§ **Required work**:
Go through the records and show each line where the word "full" occurs.

§ **Exercise input**:
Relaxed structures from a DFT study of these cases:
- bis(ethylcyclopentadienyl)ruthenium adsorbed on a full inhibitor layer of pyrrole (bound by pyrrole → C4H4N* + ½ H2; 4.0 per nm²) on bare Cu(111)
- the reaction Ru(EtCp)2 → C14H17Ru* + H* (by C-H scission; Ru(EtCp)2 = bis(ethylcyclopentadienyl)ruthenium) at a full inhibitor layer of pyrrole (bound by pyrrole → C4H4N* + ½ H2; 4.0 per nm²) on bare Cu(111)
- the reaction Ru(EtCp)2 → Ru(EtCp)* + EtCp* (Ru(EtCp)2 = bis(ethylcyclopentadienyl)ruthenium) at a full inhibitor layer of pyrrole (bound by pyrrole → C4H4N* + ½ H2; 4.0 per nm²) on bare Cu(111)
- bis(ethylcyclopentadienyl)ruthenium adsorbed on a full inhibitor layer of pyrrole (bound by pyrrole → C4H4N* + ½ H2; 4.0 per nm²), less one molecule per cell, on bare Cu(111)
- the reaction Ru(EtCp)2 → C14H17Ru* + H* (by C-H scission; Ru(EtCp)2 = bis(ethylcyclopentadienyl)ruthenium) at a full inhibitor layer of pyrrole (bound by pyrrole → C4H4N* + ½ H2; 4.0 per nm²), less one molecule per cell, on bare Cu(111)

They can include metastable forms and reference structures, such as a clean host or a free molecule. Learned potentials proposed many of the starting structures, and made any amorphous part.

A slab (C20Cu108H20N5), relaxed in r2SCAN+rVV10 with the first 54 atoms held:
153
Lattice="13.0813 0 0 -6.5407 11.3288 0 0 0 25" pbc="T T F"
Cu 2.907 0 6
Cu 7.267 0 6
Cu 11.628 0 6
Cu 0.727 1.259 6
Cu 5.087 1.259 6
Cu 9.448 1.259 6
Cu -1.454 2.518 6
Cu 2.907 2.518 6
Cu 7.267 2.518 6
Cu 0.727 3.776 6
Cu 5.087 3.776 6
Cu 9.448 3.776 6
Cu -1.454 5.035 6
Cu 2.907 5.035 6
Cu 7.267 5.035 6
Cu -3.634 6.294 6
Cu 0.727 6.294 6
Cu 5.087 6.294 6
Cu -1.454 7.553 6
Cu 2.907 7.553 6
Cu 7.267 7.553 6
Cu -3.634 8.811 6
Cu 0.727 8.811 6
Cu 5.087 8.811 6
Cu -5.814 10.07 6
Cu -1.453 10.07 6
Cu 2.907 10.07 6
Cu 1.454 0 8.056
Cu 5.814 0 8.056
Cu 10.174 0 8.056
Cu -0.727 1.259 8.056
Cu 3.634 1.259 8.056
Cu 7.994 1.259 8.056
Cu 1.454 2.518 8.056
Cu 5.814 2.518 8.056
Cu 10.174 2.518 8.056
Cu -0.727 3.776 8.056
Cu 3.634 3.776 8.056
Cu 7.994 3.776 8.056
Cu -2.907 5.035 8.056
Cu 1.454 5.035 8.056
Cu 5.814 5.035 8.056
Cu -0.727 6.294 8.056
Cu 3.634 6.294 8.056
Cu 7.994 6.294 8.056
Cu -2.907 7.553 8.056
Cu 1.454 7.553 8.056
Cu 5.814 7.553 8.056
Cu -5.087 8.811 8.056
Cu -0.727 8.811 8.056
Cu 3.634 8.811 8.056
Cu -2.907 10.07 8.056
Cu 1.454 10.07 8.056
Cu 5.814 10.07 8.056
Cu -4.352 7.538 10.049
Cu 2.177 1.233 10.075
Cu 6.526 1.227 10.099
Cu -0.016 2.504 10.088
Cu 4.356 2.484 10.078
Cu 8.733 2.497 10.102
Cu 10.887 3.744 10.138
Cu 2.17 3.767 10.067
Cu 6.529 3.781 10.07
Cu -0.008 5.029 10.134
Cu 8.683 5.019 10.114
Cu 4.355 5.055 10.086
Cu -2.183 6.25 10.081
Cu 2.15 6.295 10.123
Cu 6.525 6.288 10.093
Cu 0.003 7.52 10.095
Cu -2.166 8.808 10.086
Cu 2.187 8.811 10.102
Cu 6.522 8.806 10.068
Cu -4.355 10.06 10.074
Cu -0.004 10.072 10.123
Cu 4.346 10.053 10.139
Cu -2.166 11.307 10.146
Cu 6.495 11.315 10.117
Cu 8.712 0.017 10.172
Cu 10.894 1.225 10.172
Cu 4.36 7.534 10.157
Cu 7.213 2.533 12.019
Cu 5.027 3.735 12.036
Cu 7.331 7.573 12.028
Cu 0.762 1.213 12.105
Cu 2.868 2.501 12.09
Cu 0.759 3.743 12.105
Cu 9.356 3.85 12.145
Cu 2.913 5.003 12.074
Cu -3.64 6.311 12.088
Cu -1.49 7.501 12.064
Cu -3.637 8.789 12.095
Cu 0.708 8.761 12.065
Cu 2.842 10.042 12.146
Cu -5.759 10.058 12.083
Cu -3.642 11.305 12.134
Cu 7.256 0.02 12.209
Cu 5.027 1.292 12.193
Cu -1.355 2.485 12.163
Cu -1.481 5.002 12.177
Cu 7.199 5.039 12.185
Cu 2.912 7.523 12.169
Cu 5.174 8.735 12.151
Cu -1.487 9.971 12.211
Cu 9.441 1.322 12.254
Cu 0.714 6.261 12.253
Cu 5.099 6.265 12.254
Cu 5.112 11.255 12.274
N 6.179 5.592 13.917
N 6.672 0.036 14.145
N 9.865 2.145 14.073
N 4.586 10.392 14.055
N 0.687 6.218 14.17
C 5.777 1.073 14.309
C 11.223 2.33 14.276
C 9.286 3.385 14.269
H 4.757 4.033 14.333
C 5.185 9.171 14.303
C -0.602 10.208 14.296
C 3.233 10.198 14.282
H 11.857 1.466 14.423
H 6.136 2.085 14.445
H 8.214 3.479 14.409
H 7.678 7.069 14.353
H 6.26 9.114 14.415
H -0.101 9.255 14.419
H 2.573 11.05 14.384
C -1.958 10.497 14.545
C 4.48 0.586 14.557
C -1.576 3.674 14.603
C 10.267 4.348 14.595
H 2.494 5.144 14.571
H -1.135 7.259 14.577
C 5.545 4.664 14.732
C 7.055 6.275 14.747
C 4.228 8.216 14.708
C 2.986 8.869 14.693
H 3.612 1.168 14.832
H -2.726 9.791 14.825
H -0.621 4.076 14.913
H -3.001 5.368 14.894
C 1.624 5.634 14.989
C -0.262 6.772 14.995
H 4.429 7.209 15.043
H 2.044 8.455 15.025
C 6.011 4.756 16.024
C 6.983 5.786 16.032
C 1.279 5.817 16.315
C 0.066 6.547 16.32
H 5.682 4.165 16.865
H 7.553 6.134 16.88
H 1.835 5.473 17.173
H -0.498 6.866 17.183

§ **Result**:
- bis(ethylcyclopentadienyl)ruthenium adsorbed on a full inhibitor layer of pyrrole (bound by pyrrole → C4H4N* + ½ H2; 4.0 per nm²) on bare Cu(111)
- the reaction Ru(EtCp)2 → C14H17Ru* + H* (by C-H scission; Ru(EtCp)2 = bis(ethylcyclopentadienyl)ruthenium) at a full inhibitor layer of pyrrole (bound by pyrrole → C4H4N* + ½ H2; 4.0 per nm²) on bare Cu(111)
- the reaction Ru(EtCp)2 → Ru(EtCp)* + EtCp* (Ru(EtCp)2 = bis(ethylcyclopentadienyl)ruthenium) at a full inhibitor layer of pyrrole (bound by pyrrole → C4H4N* + ½ H2; 4.0 per nm²) on bare Cu(111)
- bis(ethylcyclopentadienyl)ruthenium adsorbed on a full inhibitor layer of pyrrole (bound by pyrrole → C4H4N* + ½ H2; 4.0 per nm²), less one molecule per cell, on bare Cu(111)
- the reaction Ru(EtCp)2 → C14H17Ru* + H* (by C-H scission; Ru(EtCp)2 = bis(ethylcyclopentadienyl)ruthenium) at a full inhibitor layer of pyrrole (bound by pyrrole → C4H4N* + ½ H2; 4.0 per nm²), less one molecule per cell, on bare Cu(111)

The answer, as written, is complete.